## Directions for this task
Below is a listing. Set down exactly the lines from the one containing "Sr-site bond length" through the one containing "Hf-site bond length (12", both ends included, and leave out the rest.

## Dataset records
{"formula": "AlAs3BiGa", "sg": "#20", "xc": "r2SCAN meta-GGA", "crystallographic density Dx [g cm⁻³]": 5.471, "avg. NN distance rNN [angstrom]": 2.531, "a-axis lattice constant [angstrom]": 6.110, "lattice parameter b [angstrom]": 17.61, "lattice parameter c [angstrom]": 5.987, "average Bi-site bond length (4 nearest neighbors) [angstrom]": 2.852}
{"formula": "MgS4SbZn2", "sg": "#121", "xc": "r2SCAN meta-GGA", "crystallographic density Dx [g cm⁻³]": 3.639, "avg. NN distance rNN [angstrom]": 2.417, "a-axis lattice constant [angstrom]": 5.524, "lattice parameter c [angstrom]": 12.12, "average Zn-site bond length (4 nearest neighbors) [angstrom]": 2.353}
{"formula": "SnCd2ZnO4", "sg": "Imma", "xc": "r2SCAN meta-GGA", "crystallographic density Dx [g cm⁻³]": 7.345, "avg. NN distance rNN [angstrom]": 2.172, "a-axis lattice constant [angstrom]": 6.766, "lattice parameter b [angstrom]": 6.778, "lattice parameter c [angstrom]": 9.325, "average Sn-site bond length (6 nearest neighbors) [angstrom]": 2.445}
{"formula": "CIn2NSc6", "sg": "#225", "xc": "DFT (PBEsol)", "crystallographic density Dx [g cm⁻³]": 4.927, "avg. NN distance rNN [angstrom]": 2.409, "a-axis lattice constant [angstrom]": 8.914, "avg. distance from N to its 6 NNs [angstrom]": 2.221, "avg. distance from C to its 6 NNs [angstrom]": 2.236}
{"formula": "In3GaTeSe2S", "sg": "Pm", "xc": "r2SCAN meta-GGA", "crystallographic density Dx [g cm⁻³]": 5.525, "avg. NN distance rNN [angstrom]": 2.582, "a-axis lattice constant [angstrom]": 4.934, "lattice parameter b [angstrom]": 4.096, "lattice parameter c [angstrom]": 10.88, "conventional unit cell angle β [degrees]": 91.15}
{"formula": "zincblende manganese mononitride", "sg": "#216", "xc": "r2SCAN meta-GGA", "crystallographic density Dx [g cm⁻³]": 6.075, "avg. NN distance rNN [angstrom]": 1.829, "a-axis lattice constant [angstrom]": 4.224, "average Mn-site bond length (4 nearest neighbors) [angstrom]": 1.829}
{"formula": "silver fluoride", "sg": "#139", "xc": "r2SCAN+rVV10", "crystallographic density Dx [g cm⁻³]": 7.015, "avg. NN distance rNN [angstrom]": 2.365, "a-axis lattice constant [angstrom]": 3.341, "lattice parameter c [angstrom]": 10.76, "average distance from the Ag site to its first coordination shell [angstrom]": 2.365, "measured": "AgF (Fm-3m): density 7.076 g/cm³ (293 K)"}
{"formula": "ZrIr2Li", "sg": "P4/mmm", "xc": "r2SCAN meta-GGA", "crystallographic density Dx [g cm⁻³]": 13.22, "avg. NN distance rNN [angstrom]": 2.728, "a-axis lattice constant [angstrom]": 4.109, "lattice parameter c [angstrom]": 3.590, "average Li-site bond length (12 nearest neighbors) [angstrom]": 2.787}
{"formula": "InNSn2", "sg": "#160", "xc": "r2SCAN meta-GGA", "crystallographic density Dx [g cm⁻³]": 7.201, "avg. NN distance rNN [angstrom]": 2.644, "a-axis lattice constant [angstrom]": 3.311, "lattice parameter c [angstrom]": 26.68, "average Sn-site bond length (3 nearest neighbors) [angstrom]": 2.550}
{"formula": "AgAlOS3Zn2", "sg": "#8", "xc": "r2SCAN meta-GGA", "crystallographic density Dx [g cm⁻³]": 4.352, "avg. NN distance rNN [angstrom]": 2.096, "a-axis lattice constant [angstrom]": 7.659, "lattice parameter b [angstrom]": 7.504, "lattice parameter c [angstrom]": 6.182, "conventional unit cell angle β [degrees]": 125.8}
{"formula": "Zr3Sc3Ru2Pd4", "sg": "I4/mmm", "xc": "DFT (PBEsol)", "crystallographic density Dx [g cm⁻³]": 8.294, "avg. NN distance rNN [angstrom]": 2.805, "a-axis lattice constant [angstrom]": 4.562, "lattice parameter c [angstrom]": 19.94, "average Pd-site bond length (8 nearest neighbors) [angstrom]": 2.846}
{"formula": "CaK2O4Pb", "sg": "#10", "xc": "HSE06 hybrid DFT", "crystallographic density Dx [g cm⁻³]": 5.143, "avg. NN distance rNN [angstrom]": 2.347, "a-axis lattice constant [angstrom]": 5.912, "lattice parameter b [angstrom]": 3.450, "lattice parameter c [angstrom]": 6.471, "conventional unit cell angle β [degrees]": 107.7}
{"formula": "Ba4BiZn5", "sg": "#12", "xc": "DFT (PBEsol)", "crystallographic density Dx [g cm⁻³]": 6.177, "avg. NN distance rNN [angstrom]": 2.897, "a-axis lattice constant [angstrom]": 7.732, "lattice parameter b [angstrom]": 10.23, "lattice parameter c [angstrom]": 7.715, "conventional unit cell angle β [degrees]": 107.0}
{"formula": "CGe3HfSi2Sn", "sg": "#8", "xc": "r2SCAN meta-GGA", "crystallographic density Dx [g cm⁻³]": 6.012, "avg. NN distance rNN [angstrom]": 2.230, "lattice parameter b [angstrom]": 3.880, "lattice parameter c [angstrom]": 6.227, "conventional unit cell angle β [degrees]": 97.74, "average distance from the Hf site to its first coordination shell [angstrom]": 2.205}
{"formula": "InNi3", "sg": "#221", "case": "+2.4% uniaxial strain along [001]", "xc": "r2SCAN meta-GGA", "crystallographic density Dx [g cm⁻³]": 9.485, "avg. NN distance rNN [angstrom]": 2.593, "minimum first-shell distance around In [angstrom]": 2.593, "longest In bond length in the first coordination shell [angstrom]": 2.636, "mean transverse strain ε_trans [%]": -0.859}
{"formula": "IrRu", "sg": "#129", "xc": "r2SCAN meta-GGA", "crystallographic density Dx [g cm⁻³]": 17.56, "avg. NN distance rNN [angstrom]": 2.683, "a-axis lattice constant [angstrom]": 2.695, "lattice parameter c [angstrom]": 7.636, "average Ir-site bond length (12 nearest neighbors) [angstrom]": 2.706}
{"formula": "In4Pt", "sg": "#221", "xc": "r2SCAN meta-GGA", "crystallographic density Dx [g cm⁻³]": 7.825, "avg. NN distance rNN [angstrom]": 2.804, "a-axis lattice constant [angstrom]": 5.178, "average Pt-site bond length (6 nearest neighbors) [angstrom]": 2.589}
{"formula": "BaSrCaFeO5", "sg": "Imm2", "xc": "r2SCAN meta-GGA", "crystallographic density Dx [g cm⁻³]": 5.239, "avg. NN distance rNN [angstrom]": 2.149, "a-axis lattice constant [angstrom]": 3.794, "lattice parameter b [angstrom]": 5.883, "lattice parameter c [angstrom]": 11.38, "avg. distance from Sr to its 7 NNs [angstrom]": 2.504}
{"formula": "Al2HfRu", "sg": "#216", "xc": "r2SCAN meta-GGA", "crystallographic density Dx [g cm⁻³]": 8.885, "avg. NN distance rNN [angstrom]": 2.725, "a-axis lattice constant [angstrom]": 6.294, "average Hf-site bond length (8 nearest neighbors) [angstrom]": 2.725}
{"formula": "AgLaSrY", "sg": "#99", "xc": "DFT (PBEsol)", "crystallographic density Dx [g cm⁻³]": 5.601, "avg. NN distance rNN [angstrom]": 3.251, "a-axis lattice constant [angstrom]": 3.703, "lattice parameter c [angstrom]": 9.154, "average Sr-site bond length (13 nearest neighbors) [angstrom]": 3.696}
{"formula": "Al2CTe", "sg": "#115", "xc": "r2SCAN meta-GGA", "crystallographic density Dx [g cm⁻³]": 4.281, "avg. NN distance rNN [angstrom]": 2.187, "a-axis lattice constant [angstrom]": 3.641, "lattice parameter c [angstrom]": 5.664, "average Te-site bond length (4 nearest neighbors) [angstrom]": 2.653}
{"formula": "AgGaP2Se2S4", "sg": "P1", "xc": "r2SCAN+D3(BJ)", "crystallographic density Dx [g cm⁻³]": 4.052, "avg. NN distance rNN [angstrom]": 2.184, "a-axis lattice constant [angstrom]": 6.144, "lattice parameter b [angstrom]": 6.146, "lattice parameter c [angstrom]": 6.879, "⟨dNN⟩ for S [angstrom]": 2.031}
{"formula": "N6Ti4VZr", "sg": "#146", "xc": "r2SCAN meta-GGA", "crystallographic density Dx [g cm⁻³]": 5.916, "avg. NN distance rNN [angstrom]": 2.098, "a-axis lattice constant [angstrom]": 5.108, "lattice parameter c [angstrom]": 15.56, "average Ti-site bond length (6 nearest neighbors) [angstrom]": 2.132}
{"formula": "Ca2La4Hf2ON", "sg": "I4/mmm", "xc": "r2SCAN meta-GGA", "crystallographic density Dx [g cm⁻³]": 6.670, "avg. NN distance rNN [angstrom]": 2.644, "a-axis lattice constant [angstrom]": 7.342, "lattice parameter c [angstrom]": 9.448, "average Hf-site bond length (12 nearest neighbors) [angstrom]": 3.564}
{"formula": "Bi2Ga2In3P3", "sg": "#160", "xc": "DFT (PBEsol)", "crystallographic density Dx [g cm⁻³]": 6.109, "avg. NN distance rNN [angstrom]": 2.583, "a-axis lattice constant [angstrom]": 3.902, "lattice parameter c [angstrom]": 61.53, "average Bi-site bond length (4 nearest neighbors) [angstrom]": 3.130}
{"formula": "cadmium hafnate", "sg": "#161", "xc": "HSE06 hybrid DFT", "crystallographic density Dx [g cm⁻³]": 8.806, "avg. NN distance rNN [angstrom]": 2.089, "a-axis lattice constant [angstrom]": 5.539, "avg. distance from Hf to its 6 NNs [angstrom]": 2.096}
{"formula": "Br2Cl4HfNa2", "sg": "#87", "xc": "r2SCAN meta-GGA", "crystallographic density Dx [g cm⁻³]": 3.341, "avg. NN distance rNN [angstrom]": 2.577, "a-axis lattice constant [angstrom]": 7.625, "lattice parameter c [angstrom]": 8.996, "average Na-site bond length (12 nearest neighbors) [angstrom]": 3.677}
{"formula": "Ga4In2P3Sb3", "sg": "#156", "xc": "r2SCAN meta-GGA", "crystallographic density Dx [g cm⁻³]": 5.086, "avg. NN distance rNN [angstrom]": 2.478, "a-axis lattice constant [angstrom]": 4.207, "lattice parameter c [angstrom]": 20.59, "average P-site bond length (4 nearest neighbors) [angstrom]": 2.506}
{"formula": "AlMn3Sn2", "sg": "#65", "xc": "r2SCAN meta-GGA", "remark": "not the ground state", "crystallographic density Dx [g cm⁻³]": 6.813, "avg. NN distance rNN [angstrom]": 2.835, "a-axis lattice constant [angstrom]": 4.129, "lattice parameter b [angstrom]": 12.50, "lattice parameter c [angstrom]": 4.055, "average Sn-site bond length (12 nearest neighbors) [angstrom]": 2.936}
{"formula": "WRu3Si2", "sg": "P4/mmm", "xc": "r2SCAN meta-GGA", "crystallographic density Dx [g cm⁻³]": 11.49, "avg. NN distance rNN [angstrom]": 2.519, "a-axis lattice constant [angstrom]": 2.864, "lattice parameter c [angstrom]": 9.570, "average W-site bond length (14 nearest neighbors) [angstrom]": 2.867}
{"formula": "Pr2CoCu3B4", "sg": "C222", "xc": "DFT (PBEsol)", "crystallographic density Dx [g cm⁻³]": 7.683, "avg. NN distance rNN [angstrom]": 2.190, "a-axis lattice constant [angstrom]": 4.982, "lattice parameter b [angstrom]": 9.994, "lattice parameter c [angstrom]": 4.988, "avg. distance from Co to its 4 NNs [angstrom]": 1.992}
{"formula": "NbSnY", "sg": "#129", "xc": "r2SCAN meta-GGA", "crystallographic density Dx [g cm⁻³]": 6.925, "avg. NN distance rNN [angstrom]": 2.984, "a-axis lattice constant [angstrom]": 4.219, "lattice parameter c [angstrom]": 8.095, "average Sn-site bond length (9 nearest neighbors) [angstrom]": 3.035}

## Written answer
{"formula": "AgLaSrY", "sg": "#99", "xc": "DFT (PBEsol)", "crystallographic density Dx [g cm⁻³]": 5.601, "avg. NN distance rNN [angstrom]": 3.251, "a-axis lattice constant [angstrom]": 3.703, "lattice parameter c [angstrom]": 9.154, "average Sr-site bond length (13 nearest neighbors) [angstrom]": 3.696}
{"formula": "Al2CTe", "sg": "#115", "xc": "r2SCAN meta-GGA", "crystallographic density Dx [g cm⁻³]": 4.281, "avg. NN distance rNN [angstrom]": 2.187, "a-axis lattice constant [angstrom]": 3.641, "lattice parameter c [angstrom]": 5.664, "average Te-site bond length (4 nearest neighbors) [angstrom]": 2.653}
{"formula": "AgGaP2Se2S4", "sg": "P1", "xc": "r2SCAN+D3(BJ)", "crystallographic density Dx [g cm⁻³]": 4.052, "avg. NN distance rNN [angstrom]": 2.184, "a-axis lattice constant [angstrom]": 6.144, "lattice parameter b [angstrom]": 6.146, "lattice parameter c [angstrom]": 6.879, "⟨dNN⟩ for S [angstrom]": 2.031}
{"formula": "N6Ti4VZr", "sg": "#146", "xc": "r2SCAN meta-GGA", "crystallographic density Dx [g cm⁻³]": 5.916, "avg. NN distance rNN [angstrom]": 2.098, "a-axis lattice constant [angstrom]": 5.108, "lattice parameter c [angstrom]": 15.56, "average Ti-site bond length (6 nearest neighbors) [angstrom]": 2.132}
{"formula": "Ca2La4Hf2ON", "sg": "I4/mmm", "xc": "r2SCAN meta-GGA", "crystallographic density Dx [g cm⁻³]": 6.670, "avg. NN distance rNN [angstrom]": 2.644, "a-axis lattice constant [angstrom]": 7.342, "lattice parameter c [angstrom]": 9.448, "average Hf-site bond length (12 nearest neighbors) [angstrom]": 3.564}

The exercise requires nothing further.